Work to complete: Please restate exactly what appears in the records below from the first line to the line where "attack of two" is, that line included.

Data provided:
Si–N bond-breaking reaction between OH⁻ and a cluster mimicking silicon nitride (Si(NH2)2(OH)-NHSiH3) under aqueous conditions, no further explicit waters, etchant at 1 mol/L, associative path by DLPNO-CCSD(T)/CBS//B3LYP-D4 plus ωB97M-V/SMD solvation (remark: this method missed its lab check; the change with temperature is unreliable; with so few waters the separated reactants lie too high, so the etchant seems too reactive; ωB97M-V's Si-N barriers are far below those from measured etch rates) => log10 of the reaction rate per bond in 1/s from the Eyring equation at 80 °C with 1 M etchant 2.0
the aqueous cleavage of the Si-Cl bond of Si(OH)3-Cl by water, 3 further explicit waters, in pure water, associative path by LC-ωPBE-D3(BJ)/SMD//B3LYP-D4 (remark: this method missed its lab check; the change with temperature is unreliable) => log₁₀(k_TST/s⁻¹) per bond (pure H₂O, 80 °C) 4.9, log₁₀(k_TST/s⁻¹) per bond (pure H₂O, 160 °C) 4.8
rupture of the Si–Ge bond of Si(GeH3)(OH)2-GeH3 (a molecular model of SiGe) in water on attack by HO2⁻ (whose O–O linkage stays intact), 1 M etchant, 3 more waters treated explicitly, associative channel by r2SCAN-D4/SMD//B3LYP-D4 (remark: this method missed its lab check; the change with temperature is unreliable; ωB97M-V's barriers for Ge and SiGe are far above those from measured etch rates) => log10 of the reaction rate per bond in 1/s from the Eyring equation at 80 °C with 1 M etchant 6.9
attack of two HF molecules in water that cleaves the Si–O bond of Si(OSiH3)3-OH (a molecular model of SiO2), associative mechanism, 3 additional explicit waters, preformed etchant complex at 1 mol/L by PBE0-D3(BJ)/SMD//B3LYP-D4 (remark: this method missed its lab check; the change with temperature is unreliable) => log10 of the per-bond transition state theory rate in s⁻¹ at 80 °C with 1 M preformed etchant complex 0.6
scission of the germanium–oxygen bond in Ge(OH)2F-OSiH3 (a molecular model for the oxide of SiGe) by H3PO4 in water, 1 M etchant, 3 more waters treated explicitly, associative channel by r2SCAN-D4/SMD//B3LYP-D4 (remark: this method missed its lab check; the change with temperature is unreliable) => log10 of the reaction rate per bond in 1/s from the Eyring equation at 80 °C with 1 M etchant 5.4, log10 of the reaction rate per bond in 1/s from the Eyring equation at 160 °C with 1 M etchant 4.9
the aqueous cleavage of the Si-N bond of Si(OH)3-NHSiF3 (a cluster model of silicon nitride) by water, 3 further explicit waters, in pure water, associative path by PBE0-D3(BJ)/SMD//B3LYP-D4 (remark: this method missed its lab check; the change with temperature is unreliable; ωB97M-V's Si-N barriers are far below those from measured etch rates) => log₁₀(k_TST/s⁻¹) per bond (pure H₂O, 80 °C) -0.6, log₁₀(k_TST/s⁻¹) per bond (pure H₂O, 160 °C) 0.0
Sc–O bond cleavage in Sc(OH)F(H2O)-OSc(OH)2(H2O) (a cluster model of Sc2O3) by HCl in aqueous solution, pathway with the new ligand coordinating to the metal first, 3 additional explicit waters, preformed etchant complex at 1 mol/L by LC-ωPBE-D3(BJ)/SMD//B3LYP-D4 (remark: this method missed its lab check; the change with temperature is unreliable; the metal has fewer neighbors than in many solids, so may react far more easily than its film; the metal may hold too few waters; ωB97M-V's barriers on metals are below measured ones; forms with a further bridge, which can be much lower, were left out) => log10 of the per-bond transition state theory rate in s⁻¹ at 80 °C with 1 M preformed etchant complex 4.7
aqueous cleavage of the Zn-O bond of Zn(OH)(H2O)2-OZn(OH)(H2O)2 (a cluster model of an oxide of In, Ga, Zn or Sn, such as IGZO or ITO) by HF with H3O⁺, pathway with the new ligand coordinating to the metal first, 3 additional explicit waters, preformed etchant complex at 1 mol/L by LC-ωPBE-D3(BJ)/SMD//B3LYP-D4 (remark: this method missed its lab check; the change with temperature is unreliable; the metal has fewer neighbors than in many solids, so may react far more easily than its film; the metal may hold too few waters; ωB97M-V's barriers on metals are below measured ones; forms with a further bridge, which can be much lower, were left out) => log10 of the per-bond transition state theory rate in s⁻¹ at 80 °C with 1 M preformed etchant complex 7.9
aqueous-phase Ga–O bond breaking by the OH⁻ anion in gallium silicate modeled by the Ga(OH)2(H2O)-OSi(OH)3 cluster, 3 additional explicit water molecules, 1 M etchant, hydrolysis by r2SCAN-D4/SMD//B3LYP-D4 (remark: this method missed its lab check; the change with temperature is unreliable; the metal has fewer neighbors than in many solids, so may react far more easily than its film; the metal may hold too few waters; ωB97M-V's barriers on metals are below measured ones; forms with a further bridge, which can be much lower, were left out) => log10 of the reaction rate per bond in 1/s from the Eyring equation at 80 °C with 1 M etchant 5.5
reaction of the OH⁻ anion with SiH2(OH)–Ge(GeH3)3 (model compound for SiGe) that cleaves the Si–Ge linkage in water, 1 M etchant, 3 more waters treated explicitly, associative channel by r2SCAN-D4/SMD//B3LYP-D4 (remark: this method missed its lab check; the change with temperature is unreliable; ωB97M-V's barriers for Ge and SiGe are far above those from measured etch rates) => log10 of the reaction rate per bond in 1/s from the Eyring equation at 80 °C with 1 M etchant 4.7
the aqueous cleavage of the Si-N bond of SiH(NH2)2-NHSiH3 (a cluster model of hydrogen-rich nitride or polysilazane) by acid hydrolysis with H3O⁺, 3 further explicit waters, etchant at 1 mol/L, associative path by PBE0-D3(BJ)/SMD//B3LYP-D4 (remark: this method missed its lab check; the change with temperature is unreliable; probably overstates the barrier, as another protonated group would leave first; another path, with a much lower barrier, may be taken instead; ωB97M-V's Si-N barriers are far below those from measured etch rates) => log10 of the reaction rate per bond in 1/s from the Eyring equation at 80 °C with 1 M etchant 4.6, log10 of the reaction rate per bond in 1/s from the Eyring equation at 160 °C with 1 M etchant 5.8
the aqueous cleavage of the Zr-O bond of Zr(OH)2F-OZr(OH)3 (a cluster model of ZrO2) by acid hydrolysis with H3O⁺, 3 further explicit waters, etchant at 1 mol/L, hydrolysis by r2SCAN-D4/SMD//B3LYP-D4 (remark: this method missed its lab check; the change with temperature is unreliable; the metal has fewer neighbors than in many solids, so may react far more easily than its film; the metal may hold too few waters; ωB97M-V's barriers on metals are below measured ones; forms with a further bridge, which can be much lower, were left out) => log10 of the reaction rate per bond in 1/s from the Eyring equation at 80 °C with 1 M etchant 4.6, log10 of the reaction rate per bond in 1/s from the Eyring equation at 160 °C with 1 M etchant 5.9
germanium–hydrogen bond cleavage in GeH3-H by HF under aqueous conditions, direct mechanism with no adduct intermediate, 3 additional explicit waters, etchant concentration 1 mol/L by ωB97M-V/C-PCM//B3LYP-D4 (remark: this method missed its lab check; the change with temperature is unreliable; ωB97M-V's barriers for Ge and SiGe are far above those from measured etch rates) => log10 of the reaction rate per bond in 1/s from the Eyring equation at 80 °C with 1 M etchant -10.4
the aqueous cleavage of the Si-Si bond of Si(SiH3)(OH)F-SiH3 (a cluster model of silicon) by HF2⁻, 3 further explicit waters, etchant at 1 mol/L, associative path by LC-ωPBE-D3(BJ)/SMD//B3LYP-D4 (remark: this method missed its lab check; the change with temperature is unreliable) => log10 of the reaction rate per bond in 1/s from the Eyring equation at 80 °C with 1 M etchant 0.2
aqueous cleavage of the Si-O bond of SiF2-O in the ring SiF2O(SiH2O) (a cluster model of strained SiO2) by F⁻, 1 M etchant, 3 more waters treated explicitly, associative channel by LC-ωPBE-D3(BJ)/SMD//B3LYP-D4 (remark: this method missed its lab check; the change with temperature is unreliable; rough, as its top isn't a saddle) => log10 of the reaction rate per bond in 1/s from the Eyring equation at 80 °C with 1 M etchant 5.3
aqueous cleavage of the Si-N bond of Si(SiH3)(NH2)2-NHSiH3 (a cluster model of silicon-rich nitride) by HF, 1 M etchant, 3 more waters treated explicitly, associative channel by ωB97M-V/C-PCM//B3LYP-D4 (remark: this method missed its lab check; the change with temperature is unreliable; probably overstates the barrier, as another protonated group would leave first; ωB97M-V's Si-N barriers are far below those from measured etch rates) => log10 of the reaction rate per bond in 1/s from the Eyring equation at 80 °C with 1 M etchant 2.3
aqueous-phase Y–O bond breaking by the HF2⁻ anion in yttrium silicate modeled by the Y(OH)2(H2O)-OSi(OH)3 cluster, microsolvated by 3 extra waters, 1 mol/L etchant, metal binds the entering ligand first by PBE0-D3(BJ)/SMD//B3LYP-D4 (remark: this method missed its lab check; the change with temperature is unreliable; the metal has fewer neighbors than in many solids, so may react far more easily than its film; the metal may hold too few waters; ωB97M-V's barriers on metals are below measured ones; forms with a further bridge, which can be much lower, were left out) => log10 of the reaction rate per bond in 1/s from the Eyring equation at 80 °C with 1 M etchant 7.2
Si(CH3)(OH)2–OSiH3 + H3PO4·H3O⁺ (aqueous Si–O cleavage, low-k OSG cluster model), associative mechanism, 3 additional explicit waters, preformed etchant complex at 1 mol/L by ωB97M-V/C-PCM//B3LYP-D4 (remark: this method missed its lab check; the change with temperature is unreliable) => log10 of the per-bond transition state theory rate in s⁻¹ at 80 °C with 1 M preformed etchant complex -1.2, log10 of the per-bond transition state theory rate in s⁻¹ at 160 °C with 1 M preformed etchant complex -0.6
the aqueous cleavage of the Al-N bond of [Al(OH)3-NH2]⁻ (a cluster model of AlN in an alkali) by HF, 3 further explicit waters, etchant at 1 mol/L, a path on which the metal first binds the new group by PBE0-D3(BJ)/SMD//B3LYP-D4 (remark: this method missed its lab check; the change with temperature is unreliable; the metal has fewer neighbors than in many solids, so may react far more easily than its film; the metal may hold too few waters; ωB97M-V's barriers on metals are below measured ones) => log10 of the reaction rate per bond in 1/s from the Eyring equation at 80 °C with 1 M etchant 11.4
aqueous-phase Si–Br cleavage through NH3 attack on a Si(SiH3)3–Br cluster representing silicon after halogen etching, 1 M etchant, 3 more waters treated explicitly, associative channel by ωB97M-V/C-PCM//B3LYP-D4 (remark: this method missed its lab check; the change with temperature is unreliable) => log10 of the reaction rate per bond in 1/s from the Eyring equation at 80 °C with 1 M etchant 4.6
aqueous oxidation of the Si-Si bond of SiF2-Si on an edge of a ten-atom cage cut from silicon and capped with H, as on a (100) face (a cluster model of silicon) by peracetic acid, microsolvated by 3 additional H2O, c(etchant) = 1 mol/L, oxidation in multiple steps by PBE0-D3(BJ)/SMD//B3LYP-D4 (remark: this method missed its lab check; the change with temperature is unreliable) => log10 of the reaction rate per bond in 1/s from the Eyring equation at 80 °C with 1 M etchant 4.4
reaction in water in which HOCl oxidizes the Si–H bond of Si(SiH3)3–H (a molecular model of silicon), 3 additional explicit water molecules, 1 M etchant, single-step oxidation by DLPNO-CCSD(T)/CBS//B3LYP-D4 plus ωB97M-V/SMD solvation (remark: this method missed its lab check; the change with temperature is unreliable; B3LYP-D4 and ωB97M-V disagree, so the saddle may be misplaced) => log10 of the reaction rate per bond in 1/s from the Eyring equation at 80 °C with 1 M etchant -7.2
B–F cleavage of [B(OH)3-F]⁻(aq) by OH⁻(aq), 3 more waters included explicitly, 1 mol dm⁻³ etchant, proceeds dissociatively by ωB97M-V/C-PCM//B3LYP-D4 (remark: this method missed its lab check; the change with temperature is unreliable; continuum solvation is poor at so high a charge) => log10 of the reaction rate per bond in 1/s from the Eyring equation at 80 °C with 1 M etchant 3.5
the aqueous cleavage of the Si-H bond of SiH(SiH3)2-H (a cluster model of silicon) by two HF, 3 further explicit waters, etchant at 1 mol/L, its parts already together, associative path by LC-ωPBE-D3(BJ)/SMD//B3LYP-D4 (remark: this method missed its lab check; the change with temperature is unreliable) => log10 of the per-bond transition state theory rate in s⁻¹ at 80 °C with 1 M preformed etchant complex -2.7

Expected output:
Si–N bond-breaking reaction between OH⁻ and a cluster mimicking silicon nitride (Si(NH2)2(OH)-NHSiH3) under aqueous conditions, no further explicit waters, etchant at 1 mol/L, associative path by DLPNO-CCSD(T)/CBS//B3LYP-D4 plus ωB97M-V/SMD solvation (remark: this method missed its lab check; the change with temperature is unreliable; with so few waters the separated reactants lie too high, so the etchant seems too reactive; ωB97M-V's Si-N barriers are far below those from measured etch rates) => log10 of the reaction rate per bond in 1/s from the Eyring equation at 80 °C with 1 M etchant 2.0
the aqueous cleavage of the Si-Cl bond of Si(OH)3-Cl by water, 3 further explicit waters, in pure water, associative path by LC-ωPBE-D3(BJ)/SMD//B3LYP-D4 (remark: this method missed its lab check; the change with temperature is unreliable) => log₁₀(k_TST/s⁻¹) per bond (pure H₂O, 80 °C) 4.9, log₁₀(k_TST/s⁻¹) per bond (pure H₂O, 160 °C) 4.8
rupture of the Si–Ge bond of Si(GeH3)(OH)2-GeH3 (a molecular model of SiGe) in water on attack by HO2⁻ (whose O–O linkage stays intact), 1 M etchant, 3 more waters treated explicitly, associative channel by r2SCAN-D4/SMD//B3LYP-D4 (remark: this method missed its lab check; the change with temperature is unreliable; ωB97M-V's barriers for Ge and SiGe are far above those from measured etch rates) => log10 of the reaction rate per bond in 1/s from the Eyring equation at 80 °C with 1 M etchant 6.9
attack of two HF molecules in water that cleaves the Si–O bond of Si(OSiH3)3-OH (a molecular model of SiO2), associative mechanism, 3 additional explicit waters, preformed etchant complex at 1 mol/L by PBE0-D3(BJ)/SMD//B3LYP-D4 (remark: this method missed its lab check; the change with temperature is unreliable) => log10 of the per-bond transition state theory rate in s⁻¹ at 80 °C with 1 M preformed etchant complex 0.6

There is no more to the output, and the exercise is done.